## BRIEF
What you produce should be every line from the data that includes "forbidden".

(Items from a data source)

A transition's oscillator strength along an axis is f = ΔE |r|² / (ħ²/2m), with r the dipole between its two states, read from VASP's file WAVEDER. It is added up over degenerate levels, for one spin. ħ²/2m is 3.810 eV Å². Here and below, physical constants are CODATA's. V1 is the highest filled band and C1 the lowest empty one. Here a transition counts as allowed if f reaches 0.05 along some axis, as forbidden if it stays under 0.001, and as weak in between. These are the lowest at the points of the further run, among those from at most the 11 highest filled bands to at most the 7 lowest empty ones, with r²SCAN+rVV10's own energies.

At (0.333, 0.5, 0.5):

| ΔE (eV) | From | To | r² along x, y, z (Å²) | f along x | f along y | f along z | Kind |
| --- | --- | --- | --- | --- | --- | --- | --- |
| 3.310 | V1 (Br p 49% and Ag d 43%) | C1 (Y d 59% and Br p 16%) | 0.0035, 0.0228, 0.0023 | 0.0031 | 0.0198 | 0.0020 | weak |
| 3.398 | V2 (Br p 44% and Ag d 43%) | C1 (Y d 59% and Br p 16%) | 0.0003, 0.0023, 0.0001 | 0.0003 | 0.0020 | 0.0001 | weak |
| 3.470 | V1 (Br p 49% and Ag d 43%) | C2 (Y d 83%) | 0.0000, 0.0014, 0.0006 | 0.0000 | 0.0013 | 0.0005 | weak |
| 3.480 | V1 (Br p 49% and Ag d 43%) | C3 (Y d 75% and Br p 11%) | 0.0002, 0.0005, 0.0006 | 0.0002 | 0.0005 | 0.0006 | forbidden |
| 3.503 | V1 (Br p 49% and Ag d 43%) | C4 (Y d 77% and Br p 11%) | 0.0303, 0.0074, 0.0075 | 0.0279 | 0.0068 | 0.0069 | weak |
| 3.555 | V1 (Br p 49% and Ag d 43%) | C5 (Y d 83%) | 0.0012, 0.0027, 0.0006 | 0.0011 | 0.0025 | 0.0006 | weak |
| 3.558 | V2 (Br p 44% and Ag d 43%) | C2 (Y d 83%) | 0.0005, 0.0069, 0.0066 | 0.0004 | 0.0064 | 0.0062 | weak |
| 3.568 | V2 (Br p 44% and Ag d 43%) | C3 (Y d 75% and Br p 11%) | 0.0088, 0.0021, 0.0057 | 0.0082 | 0.0019 | 0.0053 | weak |
| 3.592 | V2 (Br p 44% and Ag d 43%) | C4 (Y d 77% and Br p 11%) | 0.0208, 0.0078, 0.0046 | 0.0196 | 0.0073 | 0.0043 | weak |
| 3.606 | V1 (Br p 49% and Ag d 43%) | C6 (Y d 72% and Br p 13%) | 0.0001, 0.0061, 0.0016 | 0.0001 | 0.0057 | 0.0015 | weak |
| 3.615 | V1 (Br p 49% and Ag d 43%) | C7 (Y d 78% and Br p 12%) | 0.0079, 0.0050, 0.0005 | 0.0075 | 0.0047 | 0.0005 | weak |
| 3.644 | V2 (Br p 44% and Ag d 43%) | C5 (Y d 83%) | 0.0179, 0.0003, 0.0007 | 0.0171 | 0.0003 | 0.0007 | weak |

At Γ:

| ΔE (eV) | From | To | r² along x, y, z (Å²) | f along x | f along y | f along z | Kind |
| --- | --- | --- | --- | --- | --- | --- | --- |
| 3.399 | V1 (Br p 48% and Ag d 42%) | C1 (Y d 44% and Br p 21%) | 0.0000, 0.0000, 0.0000 | 0.0000 | 0.0000 | 0.0000 | forbidden |
| 3.491 | V2 (Br p 45% and Ag d 43%) | C1 (Y d 44% and Br p 21%) | 0.0292, 0.0165, 0.0016 | 0.0267 | 0.0151 | 0.0014 | weak |
| 3.506 | V1 (Br p 48% and Ag d 42%) | C2 (Y d 72% and Br p 11%) | 0.0372, 0.0082, 0.0011 | 0.0342 | 0.0076 | 0.0011 | weak |
| 3.525 | V1 (Br p 48% and Ag d 42%) | C3 (Y d 82%) | 0.0000, 0.0000, 0.0000 | 0.0000 | 0.0000 | 0.0000 | forbidden |
| 3.581 | V1 (Br p 48% and Ag d 42%) | C4 (Y d 71% and Br p 13%) | 0.0301, 0.0000, 0.0000 | 0.0283 | 0.0000 | 0.0000 | weak |
| 3.595 | V1 (Br p 48% and Ag d 42%) | C5 (Y d 83% and Br p 11%) | 0.0000, 0.0000, 0.0000 | 0.0000 | 0.0000 | 0.0000 | forbidden |
| 3.598 | V2 (Br p 45% and Ag d 43%) | C2 (Y d 72% and Br p 11%) | 0.0000, 0.0000, 0.0000 | 0.0000 | 0.0000 | 0.0000 | forbidden |
| 3.612 | V1 (Br p 48% and Ag d 42%) | C6 (Y d 83%) | 0.0239, 0.0059, 0.0002 | 0.0227 | 0.0056 | 0.0002 | weak |
| 3.617 | V2 (Br p 45% and Ag d 43%) | C3 (Y d 82%) | 0.0020, 0.0005, 0.0076 | 0.0019 | 0.0005 | 0.0072 | weak |
| 3.659 | V1 (Br p 48% and Ag d 42%) | C7 (Y d 81% and Br p 11%) | 0.0200, 0.0001, 0.0514 | 0.0192 | 0.0001 | 0.0494 | weak |
| 3.673 | V2 (Br p 45% and Ag d 43%) | C4 (Y d 71% and Br p 13%) | 0.0000, 0.0000, 0.0000 | 0.0000 | 0.0000 | 0.0000 | forbidden |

## WRITTEN SOLUTION
A transition's oscillator strength along an axis is f = ΔE |r|² / (ħ²/2m), with r the dipole between its two states, read from VASP's file WAVEDER. It is added up over degenerate levels, for one spin. ħ²/2m is 3.810 eV Å². Here and below, physical constants are CODATA's. V1 is the highest filled band and C1 the lowest empty one. Here a transition counts as allowed if f reaches 0.05 along some axis, as forbidden if it stays under 0.001, and as weak in between. These are the lowest at the points of the further run, among those from at most the 11 highest filled bands to at most the 7 lowest empty ones, with r²SCAN+rVV10's own energies.
| 3.480 | V1 (Br p 49% and Ag d 43%) | C3 (Y d 75% and Br p 11%) | 0.0002, 0.0005, 0.0006 | 0.0002 | 0.0005 | 0.0006 | forbidden |
| 3.399 | V1 (Br p 48% and Ag d 42%) | C1 (Y d 44% and Br p 21%) | 0.0000, 0.0000, 0.0000 | 0.0000 | 0.0000 | 0.0000 | forbidden |
| 3.525 | V1 (Br p 48% and Ag d 42%) | C3 (Y d 82%) | 0.0000, 0.0000, 0.0000 | 0.0000 | 0.0000 | 0.0000 | forbidden |
| 3.595 | V1 (Br p 48% and Ag d 42%) | C5 (Y d 83% and Br p 11%) | 0.0000, 0.0000, 0.0000 | 0.0000 | 0.0000 | 0.0000 | forbidden |
| 3.598 | V2 (Br p 45% and Ag d 43%) | C2 (Y d 72% and Br p 11%) | 0.0000, 0.0000, 0.0000 | 0.0000 | 0.0000 | 0.0000 | forbidden |
| 3.673 | V2 (Br p 45% and Ag d 43%) | C4 (Y d 71% and Br p 13%) | 0.0000, 0.0000, 0.0000 | 0.0000 | 0.0000 | 0.0000 | forbidden |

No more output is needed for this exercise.